## Problem requirements
Pull out every line from the listing that has the word "triclinic".

## Data

# Machine-learning estimates for known or invented materials (not first-principles results)

Calculations on triclinic Ru7OsCo7AcBa8O40 (P1) with ML-r²SCAN+U and HSE06 yield an ε(0) of 19.9.

Calculations on orthorhombic VKO3 (Pbcn) with ML-r²SCAN+U and HSE06 yield an ε(0) of 7.3.

With ML-r²SCAN and r²SCAN+rVV10, we obtain for monoclinic ordered K0.6Rb0.4Te0.5Se1.5 (P2_1) an ε(0) of 9.9.

Calculations on triclinic CsGdC2O6 (P-1) with ML-r²SCAN and HSE06 yield an ε(0) of 8.0.

Calculations on monoclinic Al12CaTeSe4O17 (Pm) with ML-DFT-r2SCAN yield an ε(0) of 9.9.

With ML-DFT-r2SCAN, we obtain for monoclinic TmAgC2O6 (C2/c) an ε(0) of 9.1.

With ML-r²SCAN+U and HSE06, we obtain for triclinic VInO3 (P-1) an ε(0) of 16.7.

With ML-DFT-r2SCAN, we obtain for Cs4U3SnGe3RuO21 (R-3m) an ε(0) of 13.2.

With ML-r²SCAN+U and HSE06, we obtain for triclinic SbCrGeF6 (P1) an ε(0) of 10.1.

With ML-r²SCAN+U and HSE06, we obtain for orthorhombic CoK3O4 (Pmmn) an ε(0) of 7.7.

With ML-r²SCAN and r²SCAN+rVV10, we obtain for CH3MgO3 (Pna21) an ε(0) of 4.66.

With ML-r²SCAN+U, with HSE06's ε∞, we obtain for orthorhombic NiSb2N4 (Imma) an ε(0) of 14.9.

Calculations on orthorhombic SrGaO4B (Pnma) with ML-DFT-r2SCAN yield an ε(0) of 8.4.

With ML-DFT-r2SCAN, we obtain for tetragonal ordered ZnTe0.2S0.8 (I-4m2) an ε(0) of 9.2.

Calculations on orthorhombic Ga2Al4Sr2S11 (Cccm) with ML-r²SCAN and r²SCAN+rVV10 yield an ε(0) of 8.7.

With ML-DFT-r2SCAN, we obtain for orthorhombic As2O5 (Pmmn) an ε(0) of 9.7.

Calculations on monoclinic Sr4DyO10B3 (Cm) with ML-DFT-r2SCAN yield an ε(0) of 10.5.

Calculations on LaInS3 (Pnma) with ML-r²SCAN and r²SCAN+rVV10 yield an ε(0) of 22.3.

Calculations on monoclinic TiHf5Ba6O18 (C2/m) with ML-DFT-r2SCAN yield an ε(0) of 68.

With ML-r²SCAN and HSE06, we obtain for monoclinic ordered GeSe0.875S0.125 (Cc) an ε(0) of 18.0.

With ML-DFT-HSE06, we obtain for orthorhombic Al16ScN17 (Cmc2_1) an ε(0) of 8.7.

Calculations on orthorhombic Si3GeH9C7SeBr3 (I2_12_12_1) with ML-r²SCAN and r²SCAN+rVV10 yield an ε(0) of 4.83.

With ML-DFT-r2SCAN, we obtain for monoclinic UPb2TeO8 (P2_1/c) an ε(0) of 22.5.

Calculations on monoclinic LuSeO4 (P2/c) with ML-r²SCAN+U, with HSE06's ε∞ yield an ε(0) of 13.7.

## Result of the exercise
Calculations on triclinic Ru7OsCo7AcBa8O40 (P1) with ML-r²SCAN+U and HSE06 yield an ε(0) of 19.9.
Calculations on triclinic CsGdC2O6 (P-1) with ML-r²SCAN and HSE06 yield an ε(0) of 8.0.
With ML-r²SCAN+U and HSE06, we obtain for triclinic VInO3 (P-1) an ε(0) of 16.7.
With ML-r²SCAN+U and HSE06, we obtain for triclinic SbCrGeF6 (P1) an ε(0) of 10.1.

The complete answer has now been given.